(What is required) Could you copy out all of the entries exactly?

----- Provided material -----

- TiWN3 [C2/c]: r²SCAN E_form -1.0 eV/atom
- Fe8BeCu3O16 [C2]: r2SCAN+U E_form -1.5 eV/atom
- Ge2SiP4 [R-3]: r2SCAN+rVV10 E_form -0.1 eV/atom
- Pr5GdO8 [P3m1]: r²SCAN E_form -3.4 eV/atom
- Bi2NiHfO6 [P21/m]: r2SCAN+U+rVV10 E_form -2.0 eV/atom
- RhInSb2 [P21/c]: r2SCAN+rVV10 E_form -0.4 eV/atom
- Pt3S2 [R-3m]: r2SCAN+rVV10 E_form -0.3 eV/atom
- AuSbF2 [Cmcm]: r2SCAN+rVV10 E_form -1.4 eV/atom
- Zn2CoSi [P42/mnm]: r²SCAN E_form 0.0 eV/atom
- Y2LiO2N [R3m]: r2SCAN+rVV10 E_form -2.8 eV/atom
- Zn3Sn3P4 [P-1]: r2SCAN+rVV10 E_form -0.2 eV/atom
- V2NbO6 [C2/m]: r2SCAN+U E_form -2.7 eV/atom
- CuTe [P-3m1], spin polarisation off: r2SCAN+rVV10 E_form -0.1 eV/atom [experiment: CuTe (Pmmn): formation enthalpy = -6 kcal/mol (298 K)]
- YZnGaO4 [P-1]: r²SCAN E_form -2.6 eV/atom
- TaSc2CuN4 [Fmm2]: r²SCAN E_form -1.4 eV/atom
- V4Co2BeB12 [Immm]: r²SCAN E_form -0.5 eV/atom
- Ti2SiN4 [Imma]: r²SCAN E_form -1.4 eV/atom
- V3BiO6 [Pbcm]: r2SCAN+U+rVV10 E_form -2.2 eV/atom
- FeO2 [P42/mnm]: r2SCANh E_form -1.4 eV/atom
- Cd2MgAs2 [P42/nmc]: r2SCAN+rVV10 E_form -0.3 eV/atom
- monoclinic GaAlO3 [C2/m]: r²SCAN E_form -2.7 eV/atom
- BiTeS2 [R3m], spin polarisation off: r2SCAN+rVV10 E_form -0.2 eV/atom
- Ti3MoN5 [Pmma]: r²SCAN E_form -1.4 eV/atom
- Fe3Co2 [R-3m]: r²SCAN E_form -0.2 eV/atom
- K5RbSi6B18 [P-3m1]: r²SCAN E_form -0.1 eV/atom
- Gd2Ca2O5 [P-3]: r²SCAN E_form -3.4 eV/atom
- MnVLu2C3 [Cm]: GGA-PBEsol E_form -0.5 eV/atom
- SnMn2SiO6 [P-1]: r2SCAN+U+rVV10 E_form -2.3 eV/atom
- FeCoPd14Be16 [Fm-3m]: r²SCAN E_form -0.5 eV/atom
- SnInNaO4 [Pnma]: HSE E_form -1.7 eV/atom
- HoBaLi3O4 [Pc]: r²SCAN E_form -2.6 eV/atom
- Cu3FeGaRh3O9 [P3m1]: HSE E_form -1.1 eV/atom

-----

(Solution)
- TiWN3 [C2/c]: r²SCAN E_form -1.0 eV/atom
- Fe8BeCu3O16 [C2]: r2SCAN+U E_form -1.5 eV/atom
- Ge2SiP4 [R-3]: r2SCAN+rVV10 E_form -0.1 eV/atom
- Pr5GdO8 [P3m1]: r²SCAN E_form -3.4 eV/atom
- Bi2NiHfO6 [P21/m]: r2SCAN+U+rVV10 E_form -2.0 eV/atom
- RhInSb2 [P21/c]: r2SCAN+rVV10 E_form -0.4 eV/atom
- Pt3S2 [R-3m]: r2SCAN+rVV10 E_form -0.3 eV/atom
- AuSbF2 [Cmcm]: r2SCAN+rVV10 E_form -1.4 eV/atom
- Zn2CoSi [P42/mnm]: r²SCAN E_form 0.0 eV/atom
- Y2LiO2N [R3m]: r2SCAN+rVV10 E_form -2.8 eV/atom
- Zn3Sn3P4 [P-1]: r2SCAN+rVV10 E_form -0.2 eV/atom
- V2NbO6 [C2/m]: r2SCAN+U E_form -2.7 eV/atom
- CuTe [P-3m1], spin polarisation off: r2SCAN+rVV10 E_form -0.1 eV/atom [experiment: CuTe (Pmmn): formation enthalpy = -6 kcal/mol (298 K)]
- YZnGaO4 [P-1]: r²SCAN E_form -2.6 eV/atom
- TaSc2CuN4 [Fmm2]: r²SCAN E_form -1.4 eV/atom
- V4Co2BeB12 [Immm]: r²SCAN E_form -0.5 eV/atom
- Ti2SiN4 [Imma]: r²SCAN E_form -1.4 eV/atom
- V3BiO6 [Pbcm]: r2SCAN+U+rVV10 E_form -2.2 eV/atom
- FeO2 [P42/mnm]: r2SCANh E_form -1.4 eV/atom
- Cd2MgAs2 [P42/nmc]: r2SCAN+rVV10 E_form -0.3 eV/atom
- monoclinic GaAlO3 [C2/m]: r²SCAN E_form -2.7 eV/atom
- BiTeS2 [R3m], spin polarisation off: r2SCAN+rVV10 E_form -0.2 eV/atom
- Ti3MoN5 [Pmma]: r²SCAN E_form -1.4 eV/atom
- Fe3Co2 [R-3m]: r²SCAN E_form -0.2 eV/atom
- K5RbSi6B18 [P-3m1]: r²SCAN E_form -0.1 eV/atom
- Gd2Ca2O5 [P-3]: r²SCAN E_form -3.4 eV/atom
- MnVLu2C3 [Cm]: GGA-PBEsol E_form -0.5 eV/atom
- SnMn2SiO6 [P-1]: r2SCAN+U+rVV10 E_form -2.3 eV/atom
- FeCoPd14Be16 [Fm-3m]: r²SCAN E_form -0.5 eV/atom
- SnInNaO4 [Pnma]: HSE E_form -1.7 eV/atom
- HoBaLi3O4 [Pc]: r²SCAN E_form -2.6 eV/atom
- Cu3FeGaRh3O9 [P3m1]: HSE E_form -1.1 eV/atom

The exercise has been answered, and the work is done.